The lines from the top of the data down to the line with "shift -1.238 V" should be repeated exactly, both ends included.

----------

* amorphous SiO2/HfO2 with a mixed-oxide dipole layer (50% Ce, 50% Gd, 10.9×10¹⁴ cations/cm²): ML-DFT (r2SCAN) (remark: a learned potential made the glass; this method failed a lab check; the HfO2 is largely crystalline) threshold shift -0.475 V
* (U,Y)Ox-inserted amorphous SiO2/HfO2 (inserted cations: 75% U, 25% Y): ML-DFT (r2SCAN) (remark: a learned potential made the glass; this method failed a lab check; the HfO2 is largely crystalline) threshold shift -0.195 V
* amorphous SiO2/HfO2 with a mixed-oxide dipole layer (50% Lu, 50% Sm, 3.6×10¹⁴ cations/cm²): ML-DFT (r2SCAN) (remark: a learned potential made the glass; this method failed a lab check; the HfO2 is largely crystalline) threshold shift -0.369 V
* (Al,B)Ox-inserted amorphous SiO2/HfO2 (inserted cations: 75% Al, 25% B): ML-DFT (r2SCAN) (remark: a learned potential made the glass; this method failed a lab check; the HfO2 is largely crystalline) threshold shift 0.136 V
* (Te,Rb)Ox-inserted amorphous SiO2/HfO2 (inserted cations: 75% Te, 25% Rb): ML-DFT (r2SCAN) (remark: a learned potential made the glass; this method failed a lab check; the HfO2 is largely crystalline) threshold shift -1.238 V
* amorphous SiO2/HfO2 with an oxide layer of 75% Ra and 25% Zr: ML-DFT (r2SCAN) (remark: a learned potential made the glass; this method failed a lab check; the HfO2 is largely crystalline) threshold shift -0.923 V
* (Dy,B)Ox-inserted amorphous SiO2/HfO2 (inserted cations: 75% Dy, 25% B): ML-DFT (r2SCAN) (remark: a learned potential made the glass; this method failed a lab check; the HfO2 is largely crystalline) threshold shift -0.310 V
* (Mg,W)Ox-inserted amorphous SiO2/HfO2 (inserted cations: 50% Mg, 50% W): ML-DFT (r2SCAN) (remark: a learned potential made the glass; this method failed a lab check; the HfO2 is largely crystalline) threshold shift -0.200 V
* amorphous SiO2/HfO2 with a dipole layer of W oxide (10.9×10¹⁴ cations/cm²): ML-DFT (r2SCAN) (remark: a learned potential made the glass; this method failed a lab check; the HfO2 is largely crystalline) threshold shift -0.222 V
* amorphous SiO2/HfO2 with a dipole layer of Po oxide (3.6×10¹⁴ cations/cm²): ML-DFT (r2SCAN) (remark: a learned potential made the glass; this method failed a lab check; the HfO2 is largely crystalline) threshold shift -0.844 V
* amorphous SiO2/HfO2 with an oxide layer of 75% Sc and 25% Mo: ML-DFT (r2SCAN) (remark: a learned potential made the glass; this method failed a lab check; the HfO2 is largely crystalline) threshold shift -0.146 V
* (Ga,Sn)Ox-inserted amorphous SiO2/HfO2 (inserted cations: 50% Ga, 50% Sn): ML-DFT (r2SCAN) (remark: a learned potential made the glass; this method failed a lab check; the HfO2 is largely crystalline) threshold shift 0.045 V
* (P,Ac)Ox-inserted amorphous SiO2/HfO2 (inserted cations: 75% P, 25% Ac): ML-DFT (r2SCAN) (remark: a learned potential made the glass; this method failed a lab check; the HfO2 is largely crystalline) threshold shift -0.536 V
* (Pm,La)Ox-inserted amorphous SiO2/HfO2 (inserted cations: 75% Pm, 25% La): ML-DFT (r2SCAN) (remark: a learned potential made the glass; this method failed a lab check; the HfO2 is largely crystalline) threshold shift -0.580 V
* (Ag,Li)Ox-inserted amorphous SiO2/HfO2 (inserted cations: 50% Ag, 50% Li): ML-DFT (r2SCAN) (remark: a learned potential made the glass; this method failed a lab check; the HfO2 is largely crystalline) threshold shift -1.018 V
* (Yb,Nb)Ox-inserted amorphous SiO2/HfO2 (inserted cations: 75% Yb, 25% Nb): ML-DFT (r2SCAN) (remark: a learned potential made the glass; this method failed a lab check; the HfO2 is largely crystalline) threshold shift -0.135 V
* (W,Mg)Ox-inserted amorphous SiO2/HfO2 (inserted cations: 75% W, 25% Mg): ML-DFT (r2SCAN) (remark: a learned potential made the glass; this method failed a lab check; the HfO2 is largely crystalline) threshold shift -0.194 V
* (Dy,Tb)Ox-inserted amorphous SiO2/HfO2 (inserted cations: 75% Dy, 25% Tb): ML-DFT (r2SCAN) (remark: a learned potential made the glass; this method failed a lab check; the HfO2 is largely crystalline) threshold shift -0.394 V
* (Ag,Ga)Ox-inserted amorphous SiO2/HfO2 (inserted cations: 75% Ag, 25% Ga): ML-DFT (r2SCAN) (remark: a learned potential made the glass; this method failed a lab check; the HfO2 is largely crystalline) threshold shift -0.795 V
* SiO2/HfO2 (amorphous, dipole layer: Ti oxide): ML-DFT (r2SCAN) (remark: a learned potential made the glass; this method failed a lab check; the HfO2 is largely crystalline) threshold shift -0.090 V
* (Mg,Pb)Ox-inserted amorphous SiO2/HfO2 (inserted cations: 75% Mg, 25% Pb): ML-DFT (r2SCAN) (remark: a learned potential made the glass; this method failed a lab check; the HfO2 is largely crystalline) threshold shift -0.549 V
* amorphous SiO2/HfO2 with a mixed-oxide dipole layer (50% Ga, 50% In, 3.6×10¹⁴ cations/cm²): ML-DFT (r2SCAN) (remark: a learned potential made the glass; this method failed a lab check; the HfO2 is largely crystalline) threshold shift -0.037 V
* (Po,Ra)Ox-inserted amorphous SiO2/HfO2 (inserted cations: 50% Po, 50% Ra): ML-DFT (r2SCAN) (remark: a learned potential made the glass; this method failed a lab check; the HfO2 is largely crystalline) threshold shift -1.317 V
* amorphous SiO2/HfO2 with a dipole layer of P oxide (10.9×10¹⁴ cations/cm²): ML-DFT (r2SCAN) (remark: a learned potential made the glass; this method failed a lab check; the HfO2 is largely crystalline) threshold shift -0.478 V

----------

**Result of this task:**
* amorphous SiO2/HfO2 with a mixed-oxide dipole layer (50% Ce, 50% Gd, 10.9×10¹⁴ cations/cm²): ML-DFT (r2SCAN) (remark: a learned potential made the glass; this method failed a lab check; the HfO2 is largely crystalline) threshold shift -0.475 V
* (U,Y)Ox-inserted amorphous SiO2/HfO2 (inserted cations: 75% U, 25% Y): ML-DFT (r2SCAN) (remark: a learned potential made the glass; this method failed a lab check; the HfO2 is largely crystalline) threshold shift -0.195 V
* amorphous SiO2/HfO2 with a mixed-oxide dipole layer (50% Lu, 50% Sm, 3.6×10¹⁴ cations/cm²): ML-DFT (r2SCAN) (remark: a learned potential made the glass; this method failed a lab check; the HfO2 is largely crystalline) threshold shift -0.369 V
* (Al,B)Ox-inserted amorphous SiO2/HfO2 (inserted cations: 75% Al, 25% B): ML-DFT (r2SCAN) (remark: a learned potential made the glass; this method failed a lab check; the HfO2 is largely crystalline) threshold shift 0.136 V
* (Te,Rb)Ox-inserted amorphous SiO2/HfO2 (inserted cations: 75% Te, 25% Rb): ML-DFT (r2SCAN) (remark: a learned potential made the glass; this method failed a lab check; the HfO2 is largely crystalline) threshold shift -1.238 V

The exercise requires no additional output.